ABOUT THIS EXERCISE →
Needed from the data below: every line from the one with "With ML-r²SCAN, we obtain for Au/P" up to and including the one with "Calculations on Ge/Pt", repeated exactly and with nothing else.

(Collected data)
ML estimates for real and hypothetical materials

With ML-r²SCAN, we obtain for Zr/V site exchange in ZrVO4 [P2_1/c, No. 14] (charge: 0) a formation energy of a pair of neighbouring anti-site defects of 0.3 eV.
With ML-r²SCAN, we obtain for Ga/O site exchange in hexagonal HoGaO3 [P6_3cm, No. 185] (charge: 0) a formation energy of a pair of neighbouring anti-site defects of 9.9 eV.
With ML-r²SCAN, we obtain for Ge/Ba site exchange in filled skutterudite BaPt4Ge12 (charge: 0) a formation energy of a pair of neighbouring anti-site defects of 2.7 eV.
With ML-r²SCAN, we obtain for Cu and Ag on each other's sites in LuCo5Cu4AgMo [F-43m] (charge: 0) a formation energy of a pair of neighbouring anti-site defects of -0.2 eV.
Calculations on P and Sc on each other's sites in ScP [P63/mmc] (charge: 0) with ML-r²SCAN yield a formation energy of a pair of neighbouring anti-site defects of 7.7 eV.
Calculations on Ge and Si on each other's sites in Ta4GeSi7 [P-1] (charge: 0) with ML-r²SCAN yield a formation energy of a pair of neighbouring anti-site defects of -0.1 eV.
With ML-r²SCAN, we obtain for Au/P site exchange in Si3P3Au2 [P1, No. 1] (charge: 0) a formation energy of a pair of neighbouring anti-site defects of 1.6 eV.
Calculations on Sc/Tl site exchange in TlSc5O8 [C2/m, No. 12] (charge: 0) with ML-r²SCAN yield a formation energy of a pair of neighbouring anti-site defects of 2.9 eV.
Calculations on Ge/Pt site exchange in platinum digermanide [Pnnm, No. 58] (charge: 0) with ML-r²SCAN yield a formation energy of a pair of neighbouring anti-site defects of 2.3 eV.
Calculations on Eu and S on each other's sites in EuSO3 [Cmcm] (charge: 0) with ML-r²SCAN yield a formation energy of a pair of neighbouring anti-site defects of 4.2 eV.
With ML-r²SCAN, we obtain for Se/Sr site exchange in Sr4N2Se [Cmcm, No. 63] (charge: 0) a formation energy of a pair of neighbouring anti-site defects of 6.0 eV.
With ML-r²SCAN+rVV10, we obtain for Pd and Zr on each other's sites in Pd2ZrSe3 [C2/m] (charge: 0) a formation energy of a pair of neighbouring anti-site defects of 1.5 eV.
Calculations on Al/Hf site exchange in Hf4AlP [I422, No. 97] (charge: 0) with ML-r²SCAN yield a formation energy of a pair of neighbouring anti-site defects of 3.0 eV.
With ML-r²SCAN, we obtain for Ir/Ti site exchange in TiNbMoIr [F-43m, No. 216] (charge: 0) a formation energy of a pair of neighbouring anti-site defects of 2.1 eV.
Calculations on Au and Ge on each other's sites in BaAu3Ge3 [Pmmn] (charge: 0) with ML-r²SCAN yield a formation energy of a pair of neighbouring anti-site defects of 0.4 eV.
Calculations on S/Al site exchange in Gd3MgAlS7 [P6_3, No. 173] (charge: 0) with ML-r²SCAN+rVV10 yield a formation energy of a pair of neighbouring anti-site defects of 5.3 eV.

RESULT FOR THIS EXERCISE →
With ML-r²SCAN, we obtain for Au/P site exchange in Si3P3Au2 [P1, No. 1] (charge: 0) a formation energy of a pair of neighbouring anti-site defects of 1.6 eV.
Calculations on Sc/Tl site exchange in TlSc5O8 [C2/m, No. 12] (charge: 0) with ML-r²SCAN yield a formation energy of a pair of neighbouring anti-site defects of 2.9 eV.
Calculations on Ge/Pt site exchange in platinum digermanide [Pnnm, No. 58] (charge: 0) with ML-r²SCAN yield a formation energy of a pair of neighbouring anti-site defects of 2.3 eV.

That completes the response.